Restate the full set of records exactly, without adding or dropping a word.

--

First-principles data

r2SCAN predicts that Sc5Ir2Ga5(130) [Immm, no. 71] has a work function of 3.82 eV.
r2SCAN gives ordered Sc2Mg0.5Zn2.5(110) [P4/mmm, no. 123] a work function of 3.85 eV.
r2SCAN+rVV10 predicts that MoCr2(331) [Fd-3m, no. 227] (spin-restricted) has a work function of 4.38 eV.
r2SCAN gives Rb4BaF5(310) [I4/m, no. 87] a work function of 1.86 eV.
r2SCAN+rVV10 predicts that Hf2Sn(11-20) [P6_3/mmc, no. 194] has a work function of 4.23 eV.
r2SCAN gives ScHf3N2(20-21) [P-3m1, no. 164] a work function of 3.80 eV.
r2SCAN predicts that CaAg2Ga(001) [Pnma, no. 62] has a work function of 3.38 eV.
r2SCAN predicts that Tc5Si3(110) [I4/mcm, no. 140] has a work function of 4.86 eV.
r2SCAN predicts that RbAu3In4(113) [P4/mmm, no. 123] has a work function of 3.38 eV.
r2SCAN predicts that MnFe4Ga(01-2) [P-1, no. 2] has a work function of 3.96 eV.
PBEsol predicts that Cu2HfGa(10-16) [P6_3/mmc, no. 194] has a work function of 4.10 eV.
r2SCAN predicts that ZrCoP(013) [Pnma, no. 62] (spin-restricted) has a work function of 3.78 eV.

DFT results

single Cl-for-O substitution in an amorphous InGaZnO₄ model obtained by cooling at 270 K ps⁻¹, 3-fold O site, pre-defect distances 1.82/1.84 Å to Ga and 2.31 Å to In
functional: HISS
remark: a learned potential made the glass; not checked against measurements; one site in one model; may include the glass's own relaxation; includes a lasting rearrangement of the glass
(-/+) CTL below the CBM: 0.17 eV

--

### RESULT
First-principles data

r2SCAN predicts that Sc5Ir2Ga5(130) [Immm, no. 71] has a work function of 3.82 eV.
r2SCAN gives ordered Sc2Mg0.5Zn2.5(110) [P4/mmm, no. 123] a work function of 3.85 eV.
r2SCAN+rVV10 predicts that MoCr2(331) [Fd-3m, no. 227] (spin-restricted) has a work function of 4.38 eV.
r2SCAN gives Rb4BaF5(310) [I4/m, no. 87] a work function of 1.86 eV.
r2SCAN+rVV10 predicts that Hf2Sn(11-20) [P6_3/mmc, no. 194] has a work function of 4.23 eV.
r2SCAN gives ScHf3N2(20-21) [P-3m1, no. 164] a work function of 3.80 eV.
r2SCAN predicts that CaAg2Ga(001) [Pnma, no. 62] has a work function of 3.38 eV.
r2SCAN predicts that Tc5Si3(110) [I4/mcm, no. 140] has a work function of 4.86 eV.
r2SCAN predicts that RbAu3In4(113) [P4/mmm, no. 123] has a work function of 3.38 eV.
r2SCAN predicts that MnFe4Ga(01-2) [P-1, no. 2] has a work function of 3.96 eV.
PBEsol predicts that Cu2HfGa(10-16) [P6_3/mmc, no. 194] has a work function of 4.10 eV.
r2SCAN predicts that ZrCoP(013) [Pnma, no. 62] (spin-restricted) has a work function of 3.78 eV.

DFT results

single Cl-for-O substitution in an amorphous InGaZnO₄ model obtained by cooling at 270 K ps⁻¹, 3-fold O site, pre-defect distances 1.82/1.84 Å to Ga and 2.31 Å to In
functional: HISS
remark: a learned potential made the glass; not checked against measurements; one site in one model; may include the glass's own relaxation; includes a lasting rearrangement of the glass
(-/+) CTL below the CBM: 0.17 eV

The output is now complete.